== INSTRUCTIONS FOR THE TASK ==
Copy every line below that has the word "distance" in it.

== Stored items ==
▶
Computed values

Compound	Symmetry	System	Functional	Largest principal value of the long-wavelength refractive index n∞	WDD single-effective-oscillator energy Eo [eV]
zircon-type ZrSiO4	-	gap: G0W0	r2SCAN with the gap of G0W0@r2SCAN, with independent particles	1.88	12.3
beta-BaB4O7	-	-	r2SCAN with the gap of HSE06, with independent particles	1.74	15.1
monoclinic ZrMgY2S6	#14	-	r2SCAN+rVV10 with the gap of HSE06, with independent particles	2.68	5.3
rhombohedral B22P4S3	#166	-	r2SCAN with the gap of HSE06, with independent particles	2.66	6.8
zinc-blende AlP	F-43m	-	r2SCAN with the gap of HSE06, with independent particles	2.69	5.9
monoclinic Al3Ga2B3O12	#14	-	r2SCAN with the gap of HSE06, with independent particles	1.73	14.4
rhombohedral ZnCdTeSe	#160	-	r2SCAN with the gap of HSE06, with independent particles	2.60	4.9
monoclinic LaSiBO5	#7	-	r2SCAN with the gap of HSE06, with independent particles	1.76	12.5
rhombohedral TiScLaBaO6	#146	gap: G0W0	r2SCAN with the gap of G0W0@r2SCAN, with independent particles	2.12	9.1
rhombohedral B22P3S4	#166	gap: G0W0	r2SCAN with the gap of G0W0@r2SCAN, with independent particles	2.52	8.2
triclinic Sn3TiHf4O16	#1	-	r2SCAN with the gap of HSE06, with independent particles	2.06	9.6
SnGe2O6	C2/c	-	r2SCAN with the gap of HSE06, with independent particles	1.77	10.3
rhombohedral InLiS2	#166	gap: G0W0	r2SCAN with the gap of G0W0@r2SCAN, with independent particles	2.41	6.9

According to PBEsol, LuPtGa (space group Pnma) (r2SCAN structure, axes b < a < c) has a G/A (ballistic) across (111) of 0.553 ×10¹⁵ S/m². According to LAK, Lu2Ni2In (space group P4/mbm, no. 127) (r2SCAN structure) has a G/A (ballistic) across (001) of 0.493 ×10¹⁵ S/m², a G/A (ballistic) across (100) of 0.388 ×10¹⁵ S/m², a G/A (ballistic) across (110) of 0.407 ×10¹⁵ S/m², a G/A (ballistic) across (101) of 0.509 ×10¹⁵ S/m² and a G/A (ballistic) across (111) of 0.516 ×10¹⁵ S/m².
DFT results

fluorite-type lead difluoride by r²SCAN → d$_{NN}$(Pb–F) 2.56 angstrom
C16H16O4S [P-1] by r2SCAN+rVV10 → d$_{NN}$(H–O) 1.01 angstrom, d$_{NN}$(C–H) 1.08 angstrom, d$_{NN}$(C–O) 1.23 angstrom, first-neighbor distance r(C–C) 1.39 angstrom, d$_{NN}$(O–S) 1.45 angstrom
Y$_{2}$Cu$_{3}$Zn [No. 8] by r²SCAN → first-neighbor distance r(Cu–Cu) 2.49 angstrom, d$_{NN}$(Cu–Zn) 2.49 angstrom, d$_{NN}$(Y–Cu) 2.87 angstrom
CrV$_{2}$O$_{6}$ [No. 12] by r2SCAN+U → d$_{NN}$(V–O) 1.72 angstrom, d$_{NN}$(Cr–O) 1.96 angstrom
NdNi2P2 [I4/mmm] by r²SCAN → d$_{NN}$(Ni–P) 2.28 angstrom, d$_{NN}$(Nd–P) 3.05 angstrom
ScHf$_{3}$Mo$_{8}$ [No. 160] by r²SCAN → first-neighbor distance r(Mo–Mo) 2.67 angstrom, d$_{NN}$(Hf–Mo) 3.12 angstrom, d$_{NN}$(Sc–Mo) 3.13 angstrom
ScCrO$_{3}$ (scandium chromite) [No. 198] by r2SCAN+U → d$_{NN}$(Cr–O) 2.01 angstrom, d$_{NN}$(Sc–O) 2.05 angstrom
BaPt$_{2}$P$_{2}$ [No. 139] by r²SCAN → d$_{NN}$(Pt–P) 2.41 angstrom, d$_{NN}$(Ba–Pt) 3.32 angstrom
Rb$_{3}$Li$_{2}$MgF$_{9}$ [No. 164] by r²SCAN → d$_{NN}$(Li–F) 1.95 angstrom, d$_{NN}$(Mg–F) 1.99 angstrom, d$_{NN}$(Rb–F) 2.85 angstrom
Ti$_{4}$Ru$_{5}$Al [No. 123] by r²SCAN → d$_{NN}$(Ti–Ru) 2.60 angstrom, d$_{NN}$(Ru–Al) 2.63 angstrom
CsRbPdF$_{6}$ [No. 156] by r²SCAN → d$_{NN}$(Pd–F) 1.92 angstrom, d$_{NN}$(Cs–F) 3.05 angstrom, d$_{NN}$(Rb–F) 3.05 angstrom
Na$_{2}$HgMnCl$_{6}$ [No. 14] by r2SCAN+U → d$_{NN}$(Mn–Cl) 2.51 angstrom, d$_{NN}$(Hg–Cl) 2.64 angstrom, d$_{NN}$(Na–Cl) 2.79 angstrom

BeCN$_{2}$ in Cm was studied in r2SCAN+rVV10 shifted to the HSE06 gap, where its refractive index at long wavelengths equals 2.00, its electronic permittivity equals 3.99, its refractive index at 589 nm equals 2.05, its birefringence at long wavelengths equals 0.501, its birefringence at 589 nm equals 0.546 and its Abbe number equals 26.
Within r2SCAN+rVV10 shifted to the HSE06 gap, C in Immm is found to have a refractive index at long wavelengths of 2.52, an electronic permittivity of 6.37, a refractive index at 589 nm of 3.05, a birefringence at long wavelengths of 0.184, a birefringence at 589 nm of 0.779 and an onset of direct absorption at 1 per μm of 1.68 eV. Measurements on C (4-coordinated C) find a refractive index of 2.42 (at 589 nm). Measurements on C (diamond, Fd-3m) find an electronic permittivity of 5.7 (square of refractive index). Measurements on C (graphite, P63/mmc) find a size of the birefringence of 0.5 (single crystal).
Within r2SCAN+U shifted to the HSE06 gap, Fe$_{3}$O$_{4}$F$_{2}$ in C2/m is found to have a refractive index at long wavelengths of 2.72, an electronic permittivity of 7.38, a refractive index at 589 nm of 2.52, a birefringence at long wavelengths of 0.938, a birefringence at 589 nm of 0.682 and an onset of direct absorption at 1 per μm of 1.54 eV.
Within r2SCAN shifted to the HSE06 gap, CdPaPuO6 in P42nm is found to have a refractive index at long wavelengths of 2.13, an electronic permittivity of 4.53, a refractive index at 589 nm of 2.19, a birefringence at long wavelengths of 0.081, a birefringence at 589 nm of 0.082 and a Abbe number of 22.
Within r2SCAN shifted to the HSE06 gap + SOC, RbPbAuS$_{2}$ in Cmme is found to have a refractive index at long wavelengths of 2.59, an electronic permittivity of 6.69, a refractive index at 589 nm of 2.94, a birefringence at long wavelengths of 0.042, a birefringence at 589 nm of 0.096 and an onset of direct absorption at 1 per μm of 1.62 eV.
Within r2SCAN+rVV10 shifted to the HSE06 gap, C$_{16}$H$_{15}$N$_{3}$ in P$\bar{1}$ is found to have a refractive index at long wavelengths of 1.87, an electronic permittivity of 3.51, a refractive index at 589 nm of 1.96, a birefringence at long wavelengths of 0.470, a birefringence at 589 nm of 0.581 and a Abbe number of 11.
Within r2SCAN+U shifted to the HSE06 gap, ZnMnF$_{6}$ in P$\bar{3}$1c is found to have a refractive index at long wavelengths of 1.70, an electronic permittivity of 2.88, a refractive index at 589 nm of 1.73, a birefringence at long wavelengths of 0.021, a birefringence at 589 nm of 0.024 and a Abbe number of 27.
Within r2SCAN shifted to the HSE06 gap + SOC, RaPo in Fm-3m is found to have a refractive index at long wavelengths of 2.56, an electronic permittivity of 6.56, a refractive index at 589 nm of 2.93, an onset of direct absorption at 1 per μm of 1.56 eV, a computed onset above band gap of 0.07 eV and an onset of direct absorption at 10 per μm of 2.12 eV.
◀
== RESPONSE BOX ==
C16H16O4S [P-1] by r2SCAN+rVV10 → d$_{NN}$(H–O) 1.01 angstrom, d$_{NN}$(C–H) 1.08 angstrom, d$_{NN}$(C–O) 1.23 angstrom, first-neighbor distance r(C–C) 1.39 angstrom, d$_{NN}$(O–S) 1.45 angstrom
Y$_{2}$Cu$_{3}$Zn [No. 8] by r²SCAN → first-neighbor distance r(Cu–Cu) 2.49 angstrom, d$_{NN}$(Cu–Zn) 2.49 angstrom, d$_{NN}$(Y–Cu) 2.87 angstrom
ScHf$_{3}$Mo$_{8}$ [No. 160] by r²SCAN → first-neighbor distance r(Mo–Mo) 2.67 angstrom, d$_{NN}$(Hf–Mo) 3.12 angstrom, d$_{NN}$(Sc–Mo) 3.13 angstrom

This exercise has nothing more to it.